**Problem to work on**.
Starting with the line that contains "Y 2.629 -0.97 10.679" and stopping after the line that contains "Y 8.944 -4.874 6.943", copy the entries below exactly. Include nothing else.
########################################
Relaxed point defects in Y2S3 (Pnma)

Each is one defect in a periodic cell, named by the atoms that it adds and removes. Nearby atoms may have rearranged, and its site needn't be the most stable one. Unless it was free, the lattice is the bulk crystal's, which may come from another functional.

One S vacancy (S47Y32, charge +2), relaxed in r2SCAN+rVV10:
79
Lattice="7.2912 -7.7462 0 7.2912 7.7462 0 0 0 15.1537" pbc="T T T"
Y 5.336 -4.839 0.659
Y 5.329 -0.972 0.66
Y 12.629 -0.972 0.659
Y 5.329 2.907 0.661
S 8.188 -4.837 1.012
S 8.162 -0.95 1.023
S 8.162 2.885 1.023
S 8.187 6.772 1.011
S 3.702 -2.91 1.636
S 10.995 -2.901 1.635
S 3.688 0.967 1.623
S 10.998 0.968 1.635
Y 8.314 -2.892 3.075
Y 1.051 0.967 3.072
Y 8.322 0.967 3.093
Y 8.314 4.826 3.075
S 6.202 -4.844 3.322
S 13.494 -0.966 3.322
S 6.17 -0.949 3.333
S 6.17 2.886 3.333
S 9.841 -4.81 4.27
S 2.548 -1 4.269
S 9.853 -0.976 4.273
S 9.853 2.912 4.273
Y 11.947 0.969 4.446
Y 4.666 -2.904 4.467
Y 4.633 0.968 4.52
Y 4.667 4.843 4.467
S 7.334 -2.81 5.942
S 7.436 0.969 5.925
S 7.332 4.744 5.942
S 7.464 -6.779 6.001
S 4.601 -4.838 6.553
S 11.892 -0.973 6.552
S 4.439 -0.843 6.717
S 4.439 2.776 6.72
Y 8.902 -4.705 6.865
Y 1.61 -1.108 6.864
Y 9.079 -0.951 6.935
Y 9.08 2.888 6.935
Y 5.591 -2.891 8.234
Y 5.902 0.966 8.155
Y 12.936 0.967 8.22
Y 5.591 4.827 8.234
S 2.769 -2.908 8.62
S 10.06 -2.901 8.619
S 10.081 0.968 8.603
S 7.357 -4.88 9.173
S 7.289 -1.02 9.235
S 7.289 2.953 9.234
S 7.356 6.815 9.174
S 4.505 0.967 10.531
Y 9.926 -0.932 10.692
Y 9.926 2.866 10.692
Y 9.885 -4.709 10.815
Y 2.594 -1.103 10.815
S 4.769 -2.949 10.88
S 12.078 0.968 10.876
S 4.769 4.883 10.88
S 1.105 0.967 11.796
S 8.346 0.967 11.837
S 8.355 -2.836 11.876
S 8.354 4.771 11.876
Y 6.212 -0.955 12.028
Y 6.213 2.891 12.029
Y 6.259 -4.853 12.108
Y 13.551 -0.957 12.108
S 3.56 -0.982 13.479
S 10.865 -0.954 13.521
S 3.56 2.915 13.479
S 10.864 2.888 13.521
S 6.404 -6.779 14.138
S 6.37 -2.893 14.134
S 6.316 0.967 14.078
S 6.369 4.827 14.134
Y 9.222 -2.884 14.521
Y 1.934 0.967 14.494
Y 9.212 0.967 14.49
Y 9.222 4.819 14.52

One Y vacancy (S48Y31, charge -3), loosely relaxed in r2SCAN+rVV10:
79
Lattice="7.2912 -7.7462 0 7.2912 7.7462 0 0 0 15.1537" pbc="T T T"
Y 5.359 -0.958 0.646
Y 5.359 2.891 0.646
Y 5.419 -4.829 0.697
Y 12.709 -0.98 0.698
S 8.198 -4.752 0.982
S 8.201 -0.953 1.021
S 8.204 2.888 1.018
S 8.196 6.689 0.984
S 3.732 -2.902 1.568
S 11.024 -2.91 1.567
S 3.783 0.967 1.586
S 11.059 0.969 1.618
Y 8.297 -2.991 3.089
Y 8.299 0.965 3.125
Y 8.298 4.927 3.091
S 6.148 -4.728 3.326
S 13.436 -1.083 3.329
S 6.169 -0.943 3.32
S 6.174 2.878 3.316
S 9.815 -4.793 4.272
S 2.529 -1.016 4.269
S 9.823 -0.965 4.254
S 9.819 2.899 4.255
Y 4.49 0.973 4.366
Y 12.111 0.971 4.417
Y 4.604 -2.871 4.467
Y 4.603 4.801 4.468
S 7.355 -2.887 5.999
S 7.399 0.967 5.976
S 7.356 4.822 5.998
S 7.315 -6.778 6.061
S 11.833 -0.978 6.556
S 4.551 -0.936 6.56
S 4.549 2.87 6.564
S 11.832 2.912 6.56
Y 8.985 -4.854 6.886
Y 1.694 -0.956 6.884
Y 9.019 -0.969 6.911
Y 9.018 2.903 6.911
Y 5.59 -2.894 8.207
Y 5.596 0.967 8.2
Y 12.91 0.966 8.218
Y 5.589 4.83 8.206
S 2.748 -2.892 8.6
S 10.04 -2.918 8.601
S 2.738 0.967 8.614
S 10.056 0.968 8.608
S 7.233 -0.965 9.219
S 7.232 2.901 9.219
S 7.212 -4.823 9.252
S 7.214 6.757 9.252
Y 9.904 -4.854 10.684
Y 2.612 -0.959 10.686
Y 9.927 -0.97 10.674
Y 9.926 2.904 10.674
S 4.749 -2.9 10.876
S 4.754 0.967 10.866
S 12.052 0.968 10.891
S 4.749 4.835 10.876
S 8.403 -2.896 11.838
S 8.416 0.968 11.843
S 8.402 4.831 11.839
S 1.106 0.968 11.894
Y 6.269 -4.84 12.074
Y 6.263 -0.963 12.052
Y 13.561 -0.97 12.072
Y 6.262 2.899 12.051
S 10.887 -0.965 13.501
S 3.565 -0.94 13.507
S 3.565 2.876 13.507
S 10.885 2.898 13.505
S 6.389 -6.779 14.148
S 6.382 -2.875 14.09
S 6.42 0.967 14.098
S 6.381 4.81 14.091
Y 9.236 -2.912 14.506
Y 9.264 0.964 14.517
Y 9.236 4.852 14.506
Y 1.908 0.968 14.664

One Y vacancy (S48Y31, charge -2, atomic moments summing to 0.7 μB), relaxed in r2SCAN+rVV10:
79
Lattice="7.2912 -7.7462 0 7.2912 7.7462 0 0 0 15.1537" pbc="T T T"
Y 5.367 -0.961 0.65
Y 5.367 2.899 0.646
Y 5.387 -4.831 0.709
Y 12.688 -0.976 0.703
S 8.198 -4.749 0.961
S 8.203 -0.961 1.013
S 8.197 2.893 1.019
S 8.201 6.692 0.965
S 3.717 -2.893 1.581
S 11.011 -2.914 1.58
S 3.79 0.969 1.577
S 11.041 0.965 1.627
Y 8.284 -2.967 3.111
Y 8.293 0.968 3.138
Y 8.287 4.902 3.109
S 6.149 -4.728 3.317
S 13.44 -1.088 3.313
S 6.171 -0.937 3.313
S 6.165 2.873 3.316
S 9.81 -4.799 4.254
S 2.518 -1.018 4.262
S 9.821 -0.965 4.255
S 9.825 2.898 4.255
Y 4.487 0.965 4.371
Y 12.114 0.965 4.423
Y 4.604 -2.866 4.462
Y 4.601 4.806 4.463
S 7.354 -2.885 5.992
S 7.392 0.967 5.974
S 7.354 4.816 5.994
S 7.309 -6.783 6.056
S 4.542 -0.936 6.549
S 4.538 2.875 6.545
S 11.83 -0.979 6.551
S 11.833 2.916 6.552
Y 8.971 -4.856 6.888
Y 1.681 -0.957 6.893
Y 9.012 -0.966 6.916
Y 9.017 2.9 6.915
Y 5.588 -2.896 8.206
Y 5.592 0.967 8.198
Y 12.904 0.966 8.215
Y 5.587 4.832 8.207
S 2.748 -2.894 8.604
S 10.039 -2.922 8.6
S 2.737 0.966 8.613
S 10.055 0.966 8.611
S 7.215 -4.824 9.248
S 7.226 -0.963 9.217
S 7.225 2.902 9.216
S 7.213 6.761 9.252
Y 9.906 -4.851 10.679
Y 2.618 -0.962 10.68
Y 9.929 -0.97 10.668
Y 9.928 2.903 10.669
S 4.754 -2.901 10.878
S 4.757 0.969 10.87
S 12.053 0.97 10.891
S 4.751 4.837 10.88
S 8.406 -2.893 11.849
S 8.419 0.967 11.846
S 8.406 4.831 11.847
S 1.112 0.965 11.906
Y 6.272 -0.962 12.045
Y 6.275 2.9 12.044
Y 6.277 -4.843 12.059
Y 13.566 -0.968 12.059
S 3.584 -0.957 13.511
S 10.902 -0.95 13.509
S 3.589 2.885 13.507
S 10.902 2.891 13.506
S 6.376 -2.898 14.11
S 6.421 0.965 14.106
S 6.383 4.832 14.108
S 6.38 -6.772 14.16
Y 9.271 -2.899 14.504
Y 9.266 0.973 14.523
Y 9.259 4.826 14.508
Y 1.939 0.97 14.661

One interstitial S atom (S49Y32, charge -2), loosely relaxed in r2SCAN+rVV10:
81
Lattice="7.2912 -7.7462 0 7.2912 7.7462 0 0 0 15.1537" pbc="T T T"
Y 5.324 -4.864 0.649
Y 5.324 -0.946 0.648
Y 12.613 -0.969 0.675
Y 5.324 2.902 0.677
S 8.119 -4.865 0.982
S 0.96 -0.901 0.959
S 8.117 -0.947 0.984
S 8.254 2.835 0.956
S 3.725 -2.905 1.61
S 10.708 -2.907 1.572
S 3.672 0.954 1.581
S 10.963 0.981 1.579
S 6.232 4.842 2.073
Y 8.326 0.915 3.044
Y 1.033 1.017 3.045
Y 8.553 4.839 3.035
Y 8.304 -2.907 3.066
S 6.183 -4.768 3.327
S 6.182 -1.045 3.327
S 13.49 -0.495 3.376
S 6.201 2.43 3.373
Y 4.795 4.842 4.232
S 9.849 -4.826 4.274
S 9.85 -0.987 4.273
S 2.554 -0.938 4.3
S 9.846 2.87 4.3
Y 4.709 -2.906 4.546
Y 4.623 0.878 4.569
Y 11.915 1.057 4.572
S 7.373 4.84 5.883
S 7.367 -2.906 6.007
S 7.388 -6.731 6.058
S 7.388 0.919 6.056
S 4.571 2.886 6.549
S 4.541 -4.809 6.627
S 4.542 -1.002 6.627
S 11.862 -0.951 6.55
Y 9.037 -4.831 6.929
Y 1.677 -0.966 6.946
Y 9.036 -0.981 6.929
Y 8.969 2.901 6.947
Y 5.614 0.973 8.239
Y 12.905 0.963 8.241
Y 5.57 4.84 8.16
Y 5.622 -2.906 8.27
S 2.741 -2.904 8.617
S 10.041 -2.905 8.607
S 2.763 0.966 8.613
S 10.054 0.97 8.613
S 7.238 -0.965 9.249
S 7.221 2.929 9.207
S 7.22 6.753 9.206
S 7.237 -4.845 9.251
Y 9.914 -4.845 10.687
Y 2.629 -0.97 10.679
Y 9.912 -0.968 10.687
Y 9.922 2.904 10.679
S 4.753 4.84 10.838
S 4.748 -2.905 10.889
S 4.755 0.971 10.888
S 12.044 0.962 10.888
S 8.372 -2.906 11.831
S 1.096 0.955 11.829
S 8.389 0.981 11.827
S 8.409 4.84 11.824
Y 6.261 -4.847 12.063
Y 6.264 -0.963 12.064
Y 13.557 -0.987 12.054
Y 6.265 2.921 12.053
S 3.577 -0.982 13.488
S 10.849 -0.995 13.479
S 3.555 2.928 13.482
S 10.865 2.915 13.491
S 6.368 4.839 14.04
S 6.359 -2.907 14.122
S 6.376 0.97 14.103
S 13.667 0.965 14.104
Y 9.178 -2.903 14.492
Y 1.952 0.969 14.48
Y 9.243 0.958 14.479
Y 9.194 4.843 14.498

One interstitial Y atom (S48Y33, charge +3), loosely relaxed in r2SCAN+rVV10:
81
Lattice="7.2912 -7.7462 0 7.2912 7.7462 0 0 0 15.1537" pbc="T T T"
Y 13.232 -0.97 0.328
Y 5.419 -4.761 0.556
Y 5.296 -0.969 0.624
Y 5.419 2.816 0.556
S 8.157 -4.891 1.032
S 8.129 -0.97 1.045
S 8.157 2.95 1.032
S 1.139 -0.97 1.052
S 3.748 -2.902 1.605
S 3.747 0.961 1.606
S 10.92 -3.388 1.705
S 10.919 1.445 1.709
Y 10.574 -0.972 1.817
S 13.233 -0.97 3.092
Y 0.973 0.976 3.115
Y 8.262 4.828 3.114
Y 8.127 -3.037 3.23
Y 8.125 1.095 3.23
S 6.131 -4.852 3.3
S 6.136 -0.972 3.308
S 6.129 2.91 3.3
S 9.778 -4.89 4.318
S 2.471 -0.972 4.256
S 9.737 -0.97 4.263
S 9.777 2.95 4.317
Y 4.595 -2.88 4.476
Y 4.596 0.939 4.476
Y 11.959 1.053 4.591
Y 4.668 4.753 4.59
S 7.287 -6.81 5.906
S 7.328 -2.916 5.939
S 7.327 0.974 5.939
S 7.286 4.866 5.907
S 4.516 -0.972 6.53
S 11.778 -0.972 6.527
S 4.516 2.882 6.567
S 11.806 2.921 6.567
Y 8.944 -4.874 6.943
Y 1.677 -0.971 6.913
Y 8.944 2.931 6.942
Y 8.93 -0.97 6.96
Y 5.57 -2.903 8.204
Y 5.569 0.96 8.204
Y 12.855 0.965 8.225
Y 5.563 4.839 8.226
S 2.735 -2.9 8.574
S 10.025 -2.924 8.564
S 2.735 0.957 8.574
S 10.025 0.981 8.565
S 7.201 -4.852 9.193
S 7.231 -0.971 9.177
S 7.202 2.909 9.192
S 7.221 6.775 9.156
Y 9.906 -0.972 10.54
Y 9.955 -4.846 10.64
Y 2.695 -0.972 10.623
Y 9.954 2.902 10.639
S 4.772 -2.907 10.849
S 4.773 0.966 10.849
S 12.03 0.912 10.904
S 4.739 4.892 10.905
S 8.454 -2.879 11.807
S 8.454 0.937 11.806
S 1.18 0.966 11.789
S 8.472 4.838 11.788
Y 6.421 6.776 11.843
Y 6.324 -4.827 11.936
Y 6.325 2.887 11.935
Y 6.311 -0.971 12.002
########################################
**Answer for this exercise**.
Y 2.629 -0.97 10.679
Y 9.912 -0.968 10.687
Y 9.922 2.904 10.679
S 4.753 4.84 10.838
S 4.748 -2.905 10.889
S 4.755 0.971 10.888
S 12.044 0.962 10.888
S 8.372 -2.906 11.831
S 1.096 0.955 11.829
S 8.389 0.981 11.827
S 8.409 4.84 11.824
Y 6.261 -4.847 12.063
Y 6.264 -0.963 12.064
Y 13.557 -0.987 12.054
Y 6.265 2.921 12.053
S 3.577 -0.982 13.488
S 10.849 -0.995 13.479
S 3.555 2.928 13.482
S 10.865 2.915 13.491
S 6.368 4.839 14.04
S 6.359 -2.907 14.122
S 6.376 0.97 14.103
S 13.667 0.965 14.104
Y 9.178 -2.903 14.492
Y 1.952 0.969 14.48
Y 9.243 0.958 14.479
Y 9.194 4.843 14.498

One interstitial Y atom (S48Y33, charge +3), loosely relaxed in r2SCAN+rVV10:
81
Lattice="7.2912 -7.7462 0 7.2912 7.7462 0 0 0 15.1537" pbc="T T T"
Y 13.232 -0.97 0.328
Y 5.419 -4.761 0.556
Y 5.296 -0.969 0.624
Y 5.419 2.816 0.556
S 8.157 -4.891 1.032
S 8.129 -0.97 1.045
S 8.157 2.95 1.032
S 1.139 -0.97 1.052
S 3.748 -2.902 1.605
S 3.747 0.961 1.606
S 10.92 -3.388 1.705
S 10.919 1.445 1.709
Y 10.574 -0.972 1.817
S 13.233 -0.97 3.092
Y 0.973 0.976 3.115
Y 8.262 4.828 3.114
Y 8.127 -3.037 3.23
Y 8.125 1.095 3.23
S 6.131 -4.852 3.3
S 6.136 -0.972 3.308
S 6.129 2.91 3.3
S 9.778 -4.89 4.318
S 2.471 -0.972 4.256
S 9.737 -0.97 4.263
S 9.777 2.95 4.317
Y 4.595 -2.88 4.476
Y 4.596 0.939 4.476
Y 11.959 1.053 4.591
Y 4.668 4.753 4.59
S 7.287 -6.81 5.906
S 7.328 -2.916 5.939
S 7.327 0.974 5.939
S 7.286 4.866 5.907
S 4.516 -0.972 6.53
S 11.778 -0.972 6.527
S 4.516 2.882 6.567
S 11.806 2.921 6.567
Y 8.944 -4.874 6.943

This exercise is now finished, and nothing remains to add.